What is required
From the entries below, output the line with "r2SCAN+rVV10 run on SiMe3(NEt2)" and each following line up to and including the line with "r2SCAN+rVV10 run on PH3/CoSi2(111), clean", exactly as written.

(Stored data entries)
r2SCAN+rVV10 run on HfCp(NMe2)3 adsorbed on Si(100)-(2×1), with one Cl on each dimer atom, 0.85 intact molecules per nm² (remark: the gap nearly closes, so it's sensitive to the cell and method) finished: energy cost of deforming the surface to its adsorbed geometry = 0.01 eV, energy cost of distorting the adsorbate from its free geometry to its adsorbed geometry = 0.03 eV, interaction energy of adsorbate and substrate frozen in their adsorbed geometries = -0.63 eV, nonlocal correlation contribution to the adsorption energy (dispersion) = -0.49 eV
r2SCAN+rVV10 run on ZnEt2 adsorbed on fluorinated bixbyite Y2O3(111), with 3.1 bridging F per nm², coverage 0.52 per nm², intact finished: energy cost of deforming the surface to its adsorbed geometry = 0.19 eV, energy cost of distorting the adsorbate from its free geometry to its adsorbed geometry = 0.42 eV, interaction energy of adsorbate and substrate frozen in their adsorbed geometries = -1.99 eV, nonlocal correlation contribution to the adsorption energy (dispersion) = -0.48 eV
r2SCAN+rVV10 run on AlEt3 adsorbed on fluorinated monoclinic HfO2(-111), with 18.3 F per nm², 0.76 intact molecules per nm² (remark: partly dissociated, with a bond stretched by over 18%; the surface is metastable, as it has a lower form; a bond of the surface opens) finished: energy cost of deforming the surface to its adsorbed geometry = 2.07 eV, energy cost of distorting the adsorbate from its free geometry to its adsorbed geometry = 2.96 eV, interaction energy of adsorbate and substrate frozen in their adsorbed geometries = -6.28 eV, nonlocal correlation contribution to the adsorption energy (dispersion) = -0.68 eV
r2SCAN+rVV10 run on clean TiN(100) with adsorbed C2H2, 0.86 intact molecules per nm² finished: energy cost of deforming the surface to its adsorbed geometry = 1.26 eV, energy cost of distorting the adsorbate from its free geometry to its adsorbed geometry = 2.75 eV, interaction energy of adsorbate and substrate frozen in their adsorbed geometries = -4.98 eV, nonlocal correlation contribution to the adsorption energy (dispersion) = -0.18 eV, change in zero-point energy upon adsorption = 0.03 eV, largest harmonic wavenumber of the adsorbed species = 2972 1/cm
r2SCAN+rVV10 run on Ti(NEtMe)4 adsorbed on α-cristobalite SiO2(101) with 4.9 single silanols per nm², 0.61 intact molecules per nm² (remark: at best metastable, as a reacted form is lower in r2SCAN+rVV10) finished: energy cost of deforming the surface to its adsorbed geometry = 0.32 eV, energy cost of distorting the adsorbate from its free geometry to its adsorbed geometry = 0.26 eV, interaction energy of adsorbate and substrate frozen in their adsorbed geometries = -1.83 eV, nonlocal correlation contribution to the adsorption energy (dispersion) = -0.62 eV
r2SCAN+rVV10 run on SiMe3(NEt2) adsorbed on bare RuO2(110), 0.85 intact molecules per nm² (remark: the slab's magnetism is unchecked; the slab's magnetism is probably much exaggerated; at best metastable, as a reacted form is lower in r2SCAN+rVV10) finished: energy cost of deforming the surface to its adsorbed geometry = 0.09 eV, energy cost of distorting the adsorbate from its free geometry to its adsorbed geometry = 0.37 eV, interaction energy of adsorbate and substrate frozen in their adsorbed geometries = -2.07 eV, nonlocal correlation contribution to the adsorption energy (dispersion) = -0.74 eV
r2SCAN+rVV10 run on PH3/CoSi2(111), clean surface, Si-Co-Si trilayer termination, 0.91 intact molecules per nm² finished: energy cost of deforming the surface to its adsorbed geometry = 0.25 eV, energy cost of distorting the adsorbate from its free geometry to its adsorbed geometry = 0.06 eV, interaction energy of adsorbate and substrate frozen in their adsorbed geometries = -2.06 eV, nonlocal correlation contribution to the adsorption energy (dispersion) = -0.22 eV, change in zero-point energy upon adsorption = 0.12 eV, largest harmonic wavenumber of the adsorbed species = 2381 1/cm
r2SCAN+rVV10 run on InMe3 adsorbed on bare β-Mo2N(001), 0.69 intact molecules per nm² (remark: the surface is metastable, as it has a lower form; at best metastable, as a reacted form is lower in r2SCAN+rVV10) finished: energy cost of deforming the surface to its adsorbed geometry = 0.25 eV, energy cost of distorting the adsorbate from its free geometry to its adsorbed geometry = 1.78 eV, interaction energy of adsorbate and substrate frozen in their adsorbed geometries = -4.54 eV, nonlocal correlation contribution to the adsorption energy (dispersion) = -0.67 eV
r2SCAN+rVV10 run on (3-dimethylaminopropyl)dimethylindium adsorbed on hydroxylated wurtzite ZnO(10-10), with 3.0 terminal OH, 3.0 bridging OH and 3.0 H2O per nm², 0.75 intact molecules per nm² finished: energy cost of deforming the surface to its adsorbed geometry = 0.06 eV, energy cost of distorting the adsorbate from its free geometry to its adsorbed geometry = 0.09 eV, interaction energy of adsorbate and substrate frozen in their adsorbed geometries = -1.00 eV, nonlocal correlation contribution to the adsorption energy (dispersion) = -0.49 eV
r2SCAN+rVV10 run on H2S on free-standing graphene, 0.77 intact molecules per nm² finished: energy cost of deforming the surface to its adsorbed geometry = 0.00 eV, energy cost of distorting the adsorbate from its free geometry to its adsorbed geometry = 0.00 eV, interaction energy of adsorbate and substrate frozen in their adsorbed geometries = -0.17 eV, nonlocal correlation contribution to the adsorption energy (dispersion) = -0.10 eV, change in zero-point energy upon adsorption = 0.03 eV, largest harmonic wavenumber of the adsorbed species = 2701 1/cm
r2SCAN+rVV10 run on BCl3 adsorbate on an unpassivated Si0.5Ge0.5(100) substrate, p(2×2) buckled-dimer reconstruction, 0.82 intact molecules per nm² (remark: one random arrangement of the alloy; at best metastable, as a reacted form is lower in r2SCAN+rVV10) finished: energy cost of deforming the surface to its adsorbed geometry = 0.01 eV, energy cost of distorting the adsorbate from its free geometry to its adsorbed geometry = 0.03 eV, interaction energy of adsorbate and substrate frozen in their adsorbed geometries = -0.47 eV, nonlocal correlation contribution to the adsorption energy (dispersion) = -0.27 eV, change in zero-point energy upon adsorption = 0.00 eV, largest harmonic wavenumber of the adsorbed species = 946 1/cm
r2SCAN+rVV10 run on benzaldehyde adsorbed on Ru(0001), with a quarter layer of O in hcp hollows (2×2), 0.99 intact molecules per nm² (remark: a bond of the surface opens) finished: energy cost of deforming the surface to its adsorbed geometry = 1.79 eV, energy cost of distorting the adsorbate from its free geometry to its adsorbed geometry = 3.89 eV, interaction energy of adsorbate and substrate frozen in their adsorbed geometries = -7.55 eV, nonlocal correlation contribution to the adsorption energy (dispersion) = -0.96 eV
r2SCAN+rVV10 run on TiCl4 on the Ge(100)-(2×1):H surface, one H on every dimer atom, 0.78 intact molecules per nm² finished: energy cost of deforming the surface to its adsorbed geometry = 0.02 eV, energy cost of distorting the adsorbate from its free geometry to its adsorbed geometry = 0.02 eV, interaction energy of adsorbate and substrate frozen in their adsorbed geometries = -0.47 eV, nonlocal correlation contribution to the adsorption energy (dispersion) = -0.36 eV, change in zero-point energy upon adsorption = 0.01 eV, largest harmonic wavenumber of the adsorbed species = 490 1/cm
r2SCAN+rVV10 run on NH2 on clean anatase TiO2(101), 0.86 intact molecules per nm² finished: energy cost of deforming the surface to its adsorbed geometry = 0.17 eV, energy cost of distorting the adsorbate from its free geometry to its adsorbed geometry = 0.04 eV, interaction energy of adsorbate and substrate frozen in their adsorbed geometries = -1.33 eV, nonlocal correlation contribution to the adsorption energy (dispersion) = -0.13 eV, change in zero-point energy upon adsorption = 0.11 eV, largest harmonic wavenumber of the adsorbed species = 3533 1/cm
r2SCAN+rVV10 run on POCl3 on the hydroxylated (0001) face of alpha-phase Al2O3 bearing 15.3 bridging OH nm⁻², 0.73 intact molecules per nm² finished: energy cost of deforming the surface to its adsorbed geometry = 0.05 eV, energy cost of distorting the adsorbate from its free geometry to its adsorbed geometry = 0.01 eV, interaction energy of adsorbate and substrate frozen in their adsorbed geometries = -0.63 eV, nonlocal correlation contribution to the adsorption energy (dispersion) = -0.30 eV, change in zero-point energy upon adsorption = 0.02 eV, largest harmonic wavenumber of the adsorbed species = 1292 1/cm
r2SCAN+rVV10 run on EtCOOH adsorbed on 4H-SiC(0001), with one OH on each top Si atom, coverage 1.02 per nm², intact (remark: an idealized termination) finished: energy cost of deforming the surface to its adsorbed geometry = 0.19 eV, energy cost of distorting the adsorbate from its free geometry to its adsorbed geometry = 0.10 eV, interaction energy of adsorbate and substrate frozen in their adsorbed geometries = -0.97 eV, nonlocal correlation contribution to the adsorption energy (dispersion) = -0.26 eV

Written reply
r2SCAN+rVV10 run on SiMe3(NEt2) adsorbed on bare RuO2(110), 0.85 intact molecules per nm² (remark: the slab's magnetism is unchecked; the slab's magnetism is probably much exaggerated; at best metastable, as a reacted form is lower in r2SCAN+rVV10) finished: energy cost of deforming the surface to its adsorbed geometry = 0.09 eV, energy cost of distorting the adsorbate from its free geometry to its adsorbed geometry = 0.37 eV, interaction energy of adsorbate and substrate frozen in their adsorbed geometries = -2.07 eV, nonlocal correlation contribution to the adsorption energy (dispersion) = -0.74 eV
r2SCAN+rVV10 run on PH3/CoSi2(111), clean surface, Si-Co-Si trilayer termination, 0.91 intact molecules per nm² finished: energy cost of deforming the surface to its adsorbed geometry = 0.25 eV, energy cost of distorting the adsorbate from its free geometry to its adsorbed geometry = 0.06 eV, interaction energy of adsorbate and substrate frozen in their adsorbed geometries = -2.06 eV, nonlocal correlation contribution to the adsorption energy (dispersion) = -0.22 eV, change in zero-point energy upon adsorption = 0.12 eV, largest harmonic wavenumber of the adsorbed species = 2381 1/cm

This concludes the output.